Problem to work on → Only the lines from the beginning of the data below through the line containing "Calculations on tetragonal CaCo2B2" belong in the response, each copied exactly.

Saved entries
-*-

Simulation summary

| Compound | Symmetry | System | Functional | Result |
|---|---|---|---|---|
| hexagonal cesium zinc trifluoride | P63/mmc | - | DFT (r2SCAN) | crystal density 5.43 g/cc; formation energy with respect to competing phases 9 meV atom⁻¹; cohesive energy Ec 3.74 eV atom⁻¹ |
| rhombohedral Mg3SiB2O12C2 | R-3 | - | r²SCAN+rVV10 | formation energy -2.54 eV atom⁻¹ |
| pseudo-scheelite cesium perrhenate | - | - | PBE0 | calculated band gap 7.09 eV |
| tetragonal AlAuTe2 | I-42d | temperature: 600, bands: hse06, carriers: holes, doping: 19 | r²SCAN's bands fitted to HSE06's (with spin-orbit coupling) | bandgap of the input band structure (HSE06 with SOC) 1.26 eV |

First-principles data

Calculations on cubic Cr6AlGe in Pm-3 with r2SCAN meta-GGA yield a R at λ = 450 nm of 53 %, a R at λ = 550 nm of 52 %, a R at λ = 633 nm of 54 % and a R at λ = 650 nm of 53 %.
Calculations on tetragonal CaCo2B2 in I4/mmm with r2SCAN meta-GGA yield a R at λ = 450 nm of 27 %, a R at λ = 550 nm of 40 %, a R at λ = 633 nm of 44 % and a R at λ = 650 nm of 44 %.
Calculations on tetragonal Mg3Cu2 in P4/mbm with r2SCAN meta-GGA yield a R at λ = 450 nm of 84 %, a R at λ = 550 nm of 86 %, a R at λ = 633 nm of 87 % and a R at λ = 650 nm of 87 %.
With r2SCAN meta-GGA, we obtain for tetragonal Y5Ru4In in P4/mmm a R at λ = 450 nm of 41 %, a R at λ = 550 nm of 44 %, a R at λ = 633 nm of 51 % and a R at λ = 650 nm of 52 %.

-*-

Written reply →
Simulation summary

| Compound | Symmetry | System | Functional | Result |
|---|---|---|---|---|
| hexagonal cesium zinc trifluoride | P63/mmc | - | DFT (r2SCAN) | crystal density 5.43 g/cc; formation energy with respect to competing phases 9 meV atom⁻¹; cohesive energy Ec 3.74 eV atom⁻¹ |
| rhombohedral Mg3SiB2O12C2 | R-3 | - | r²SCAN+rVV10 | formation energy -2.54 eV atom⁻¹ |
| pseudo-scheelite cesium perrhenate | - | - | PBE0 | calculated band gap 7.09 eV |
| tetragonal AlAuTe2 | I-42d | temperature: 600, bands: hse06, carriers: holes, doping: 19 | r²SCAN's bands fitted to HSE06's (with spin-orbit coupling) | bandgap of the input band structure (HSE06 with SOC) 1.26 eV |

First-principles data

Calculations on cubic Cr6AlGe in Pm-3 with r2SCAN meta-GGA yield a R at λ = 450 nm of 53 %, a R at λ = 550 nm of 52 %, a R at λ = 633 nm of 54 % and a R at λ = 650 nm of 53 %.
Calculations on tetragonal CaCo2B2 in I4/mmm with r2SCAN meta-GGA yield a R at λ = 450 nm of 27 %, a R at λ = 550 nm of 40 %, a R at λ = 633 nm of 44 % and a R at λ = 650 nm of 44 %.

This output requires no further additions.